- _Activity_
Keeping each word and mark in place, write out the full listing once more.

- _Provided material_
DFT results

crystal  symmetry  system  method  calculated energy gap [eV]
Sc5IrIn4  P4/mmm  -0.5% biaxial strain in the (001) plane  WC  0.00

First-principles data

Formula	Symmetry	System	Functional	Calculated smallest direct gap [eV]	measured
Al2Te3	Imm2	-	MS1	1.453	Al2Te3 (hexagonal, P63mc): band gap 2.2 eV
Al2 Ca1 Te4	I422	biaxially strained by +1% in the (110) plane	DFT-PBEsol	1.366	-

{"compound": "NbN", "space_group": "P6_3mc, hexagonal", "method": "PET-OMat-S (machine-learned potential)", "ΔE relative to the WC-type structure [meV per atom]": 429.2}
{"compound": "MoP", "space_group": "P6_3/mmc, hexagonal", "system": "NiAs-type input structure", "method": "PET-MAD-S 1.6 (machine-learned potential)", "ΔE relative to the WC-type structure [meV per atom]": 30.77}
{"compound": "VN", "space_group": "P63mc", "method": "PET-OMat-S (machine-learned potential)", "ΔE relative to the WC-type structure [meV per atom]": 377.8}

- _Solution to the problem_
DFT results

crystal  symmetry  system  method  calculated energy gap [eV]
Sc5IrIn4  P4/mmm  -0.5% biaxial strain in the (001) plane  WC  0.00

First-principles data

Formula	Symmetry	System	Functional	Calculated smallest direct gap [eV]	measured
Al2Te3	Imm2	-	MS1	1.453	Al2Te3 (hexagonal, P63mc): band gap 2.2 eV
Al2 Ca1 Te4	I422	biaxially strained by +1% in the (110) plane	DFT-PBEsol	1.366	-

{"compound": "NbN", "space_group": "P6_3mc, hexagonal", "method": "PET-OMat-S (machine-learned potential)", "ΔE relative to the WC-type structure [meV per atom]": 429.2}
{"compound": "MoP", "space_group": "P6_3/mmc, hexagonal", "system": "NiAs-type input structure", "method": "PET-MAD-S 1.6 (machine-learned potential)", "ΔE relative to the WC-type structure [meV per atom]": 30.77}
{"compound": "VN", "space_group": "P63mc", "method": "PET-OMat-S (machine-learned potential)", "ΔE relative to the WC-type structure [meV per atom]": 377.8}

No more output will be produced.